• **WHAT IS REQUIRED**
Go through the data from its first line and retype each line, stopping once the line containing "A: The calculated" has been retyped.

• **STUDY MATERIAL**
DFT results

Q: What does DFT (PBEsol) give for o-Hf₀.₅Zr₀.₅O₂ (Pca2₁, polar) with 6.25% of O sites vacant and uncompensated (fully relaxed, single Hf₁₆Zr₁₆O₆₀ SQS) (remark: not checked against measurements)?
A: The calculated energy band gap (counting any defect levels) is 1.3 eV.

Task: estimate the ωB97M-V//ωB97X-D3(BJ) result for gaseous NI (name: nitrogen monoiodide) (remark: spin-contaminated).
Answer: weight of I-centered 5p orbitals in the vertical-ionization hole orbital 75 %, weight of N-centered 2p orbitals in the vertical-ionization hole orbital 24 % and rms radius of the hole orbital for vertical ionization 1.6 Å

Q: What does B2GP-PLYP-D3(BJ)//ωB97X-D3(BJ) give for the gas-phase ion-pair formation e⁻ + Si(NH2)(NMe2)2 → Si(NMe2)2⁺ + NH2⁻ + e⁻ (remark: not checked against measurements)?
A: The thermodynamic threshold energy at 0 K is 9.22 eV.

Q: What does r2SCAN on r2SCAN+rVV10 geometries give for an F atom (in F4W; bonded to W; one of 3 alike) of reacted WF6 (split into F4W (on Al and O) and 2 × F (on Al)) on clean α-Al₂O₃(0001) surface (adsorbate coverage of 0.73 per nm²) (remark: other products may be lower; less sure, as electrons probably drifted into a level that the hole pulls down)?
A: The F Bader charge (core-hole state, incl. hole charge) is 0.05 e and the core-hole-induced increase in the adsorbate's Bader electron count (overestimates CT) is 0.37.

Q: What does DD-RSH-CAM give for I replacing S in tungstenite (tungsten disulfide) (P6₃/mmc, No. 194) (remark: a charge may not be stable; this method missed its lab check)?
A: The lower limit of the stable charge states is -1 e.

Q: What does transition-state theory on ωB97M-V//PBE0-D3(BJ) give for the gas-phase reaction In(NHMe)3 → InH(NHMe)2 + HN=CH2 (remark: not checked against measurements)?
A: The log10 of the HPL rate constant k∞ in s⁻¹ at 200 °C is -5.8, the log10 of the HPL rate constant k∞ in s⁻¹ at 300 °C is -2.5 and the log10 of the HPL rate constant k∞ in s⁻¹ at 400 °C is -0.1.

Q: What does RPBE give for a single Cu adatom at an Mg-substituted B-type step of Cu(111), with every second edge atom replaced by Mg (remark: the same calculation in r2SCAN+rVV10 missed its lab check on barriers; the adatom is metastable, as it's lower once it enters or rearranges the surface; the added element's arrangement is assumed)?
A: The migration barrier on the upper terrace, by hopping is 0.085 eV, the step-edge diffusion barrier (hopping along the step's foot) is 0.435 eV, the hopping barrier for interlayer transport down the step, measured from the upper-edge site is 0.487 eV, the additional step-edge barrier for hopping down, taken as descent saddle energy minus terrace saddle energy is 0.230 eV, the exchange barrier for interlayer transport down the step, measured from the upper-edge site is 0.120 eV and the EES (exchange), descent saddle relative to terrace saddle is -0.137 eV.

Q: What does CCSD(T)//ωB97X-D3(BJ) give for the CO⁺ + Mo(PH₃) + 2e⁻ fragmentation channel of gas-phase Mo(CO)(PH₃) under electron impact (remark: not checked against measurements; some of this molecule's thresholds have a large triples correction; a ground state's spin is unsure; a species has a lower, rearranged form; the neutral has a lower form)?
A: The thermodynamic threshold energy at 0 K is 15.33 eV.

Q: What does ωB97M-V/SMD//B3LYP-D4 give for the attack of H₃PO₄(aq) that breaks the Si–N bond of Si(NHSiH₃)₃-NH₂ (a cluster representing silicon nitride) (3 additional explicit water molecules, 1 M etchant, associative mechanism) (remark: this method missed its lab check)?
A: The Gibbs free energy of the product complex relative to the separated reactants at 25 °C is -79.2 kJ mol⁻¹.

Q: What does rev-vdW-DF2 give for the reaction Mo((CH3)3CN)2(N(CH3)2)2(g) + 4 SiH3Cl(g) → MoSi2(s) + (CH3)3CNH2(g) + CH3C(CH2)CH3(g) + 2 CH3NCH2(g) + 2 SiCl2(g) + 5 H2(g) + NH3(g) (remark: this method missed its lab check, putting depositions too far uphill)?
A: The ΔE_elec of reaction is 2.40 eV, the Gibbs free energy of reaction at 200 °C and 1 bar partial pressure of each gas is -2.41 eV, the Gibbs free energy of reaction at 300 °C and 1 bar partial pressure of each gas is -3.34 eV and the Gibbs free energy of reaction at 400 °C and 1 bar partial pressure of each gas is -4.28 eV.

Task: estimate the r2SCAN meta-GGA result for an H atom (of a hydroxyl; nearest O at 0.986 and 1.80 Å; its O has In at 2.22 Å (which has 5 O), In at 2.30 Å (6 O), In at 2.45 Å (6 O)) at interstitial H (charge +1; as a hydroxyl; nearest metals In at 2.6 Å, Ga at 2.6 Å, In at 2.6 Å, Ga at 2.6 Å and In at 2.9 Å) in amorphous In-Ga-Zn-O (In:Ga:Zn = 2:1:1) (remark: such values missed their lab check, which had only other elements; a learned potential made the glass; includes a lasting rearrangement of the glass).
Answer: NQCC C_Q for ²H 0.233 MHz and asymmetry parameter η of the electric field gradient tensor 0.10

Task: estimate the HSE06 hybrid DFT result for O-vacancy-assisted migration of O-site F in rock-salt magnesium oxide (path: the lowest for long-range travel, charge +1) (remark: a rival form or path lies close; not checked against measurements).
Answer: ΔP_min, lowest principal value of the transition-state elastic dipole tensor less the orientational average of the ground-state one (P > 0 for expansion) 6.9 eV, second-largest eigenvalue of the migration dipole tensor P_sad − ⟨Pgs⟩, ground state averaged over its orientations, positive sign for dilation 10.0 eV and highest principal value of the activation elastic dipole tensor (saddle point minus orientation-averaged ground state, positive for expansion) 15.6 eV

Q: What does rev-vdW-DF2 give for adsorbed CO₂ on Si-terminated NiSi₂(111) (remark: this method missed its lab check)?
A: The binding energy to the surface (negative if bound) is -0.27 eV and the formation energy referenced to gas-phase H₂O, CH₄ and H₂ is 1.71 eV.

Q: What does ωB97M-V//r2SCAN+rVV10 give for SiCl₄ on clean β-Si₃N₄(0001) (coverage 0.67 per nm², reacted: split into SiCl3 (on N and Si) and Cl (on Si), 1 Si-Cl bond opened) (remark: not checked against measurements; the surface is metastable, as it has a lower form; other products may be lower)?
A: The reactive adsorption energy from the gas (negative if exothermic) is -3.50 eV.

Task: estimate the r2SCAN+rVV10 result for the band of the antisymmetric C-H stretch of CH3 bonded to N (the lower in wavenumber of 2 such; one mode per cell) at the reacting site after the step O-H* + SiMe3(NMe2) → O-SiMe2(NMe2)* + CH4 on amorphous SiO2 with 4.1 OH per nm² (1.5 nm² cell) (remark: such values missed their lab check in r2SCAN+rVV10; one small patch, and a learned potential made the glass; noisy force constants; the product may have lower forms).
Answer: harm. freq. 3050 1/cm, anharmonic wavenumber estimated from a Morse potential 2923 1/cm and harmonic frequency with H replaced by D 2258 1/cm

Q: What does ωB97M(2)//PBE0-D3(BJ) give for the gas-phase reaction Fe(C4H6)(CO)3 → Fe(CO)3 + butadiene (C4H6: butadiene) (remark: not checked against measurements; far from the other functionals)?
A: The bond dissociation enthalpy (BDE) at 298 K is 403.7 kJ mol⁻¹.

Q: What does RPBE//rev-vdW-DF2 give for the reaction tmeda* + O* → CH3N(CH3)CH2CHN(CH3)CH3* + OH* on Ni(111) (tmeda: tetramethylethylenediamine) (remark: not checked against measurements)?
A: The reaction energy with each species adsorbed separately is 0.19 eV.

Q: What does r2SCAN+rVV10 give for a free-standing (001) film of 6 cation layers cut from tetragonal (P42/nmc) HfO2 (indexed on a 3.6 × 3.6 × 5.2 Å cell, with 1 HCl taken up on each face per 25 Å² cell) (remark: not checked against measurements; the film left that phase as it relaxed, and what it became depends on the search; sensitive to the arrangement of H; the k-mesh can miss a band edge)?
A: The IP (surface with the higher vacuum level) is 7.91 eV, the ionization energy of the surface with the lower vacuum level is 7.68 eV, the higher-vacuum-level-side electron affinity is 3.81 eV, the electron affinity of the surface with the lower vacuum level is 3.58 eV and the calculated energy band gap (counting any surface states) is 4.1 eV.

Task: estimate the ωB97M-V/C-PCM//B3LYP-D4 result for the silicon-germanium bond oxidation reaction between HO₂⁻(aq) and Si(OSiH₃)₂(GeH₃)-GeH₃ (cluster representation of SiGe with its native oxide on top) (1 M etchant, +3 explicit H2O, multi-step oxidation) (remark: this method missed its lab check).
Answer: ΔG(separated reactants → reactant complex) at 25 °C 32.0 kJ mol⁻¹, ΔG(INT) vs. separated reactants (adduct, 25 °C) -19.4 kJ mol⁻¹, TS2 free energy at 25 °C referenced to infinitely separated reactants (Ge-O bond making, Si-Ge and O-O bond breaking) 2.4 kJ mol⁻¹ and Gibbs free energy of the product complex relative to the separated reactants at 25 °C -477.0 kJ mol⁻¹

Task: estimate the ωB97M-V//ωB97X-D3(BJ) result for V(O)H₂⁻(g) → VH₂(g) + O⁻(g) (remark: not checked against measurements; unsure, as CCSD(T) disagrees).
Answer: E_diss at 0 K 6.56 eV

Q: What does r2SCAN meta-GGA give for Ru impurity in molybdenum monocarbide (MoC) (P-6m2, No. 187) (chemical potentials bounded by the elemental phases or spontaneous vacancy formation, competing compounds not considered) (remark: this method missed its lab check; may not be converged with the cell's size; this route is in doubt)?
A: The equilibrium activation energy for diffusion by the C vacancy mechanism, relative to its most stable site (Mo-rich limit) is 8.98 eV and the equilibrium activation energy for diffusion by the C vacancy mechanism, relative to its most stable site (C-rich limit) is 10.26 eV.

Q: What does HSE06 on r2SCAN geometries give for an H atom (neighbours Zn at 1.97 Å (which has 4 O); nearest O at 2.06 and 2.45 Å) with the most spin in its sphere at interstitial H (charge 0; as H on metal; nearest metals Zn at 2.0 Å, Ga at 2.5 Å, Zn at 2.6 Å, Ga at 2.8 Å and Ga at 3.2 Å) in amorphous form of InGaZnO₄ (remark: a learned potential made the glass; the structure isn't a minimum in HSE06; this form is never the stable one in HSE06)?
A: The Fermi contact term of the ¹H hyperfine interaction is 1142 MHz, the ¹H hyperfine coupling tensor principal component (smallest in magnitude) is 1136 MHz, the A_mid(¹H) (hyperfine principal value of intermediate magnitude) is 1143 MHz and the ¹H A-tensor principal value (largest by absolute value) is 1146 MHz.

Task: estimate the r2SCAN + T-matrix result for Y on a lattice site in alpha-germanium (charge state -1, Y relaxed off-center) (remark: not checked against measurements; rough, as an atom is too loosely held to be harmonic).
Answer: frequency of resonant phonon scattering 1.0 THz

Task: estimate the optB88-vdW//rev-vdW-DF2 result for the reaction of adsorbed TiF with adsorbed H to give adsorbed Ti and adsorbed HF on the Al-terminated (110) surface of Al₃Ti (remark: the same calculation in rev-vdW-DF2 missed its lab check; a lower minimum lies just before the saddle).
Answer: Ea relative to separately adsorbed reactants 2.47 eV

• **RESPONSE**
DFT results

Q: What does DFT (PBEsol) give for o-Hf₀.₅Zr₀.₅O₂ (Pca2₁, polar) with 6.25% of O sites vacant and uncompensated (fully relaxed, single Hf₁₆Zr₁₆O₆₀ SQS) (remark: not checked against measurements)?
A: The calculated energy band gap (counting any defect levels) is 1.3 eV.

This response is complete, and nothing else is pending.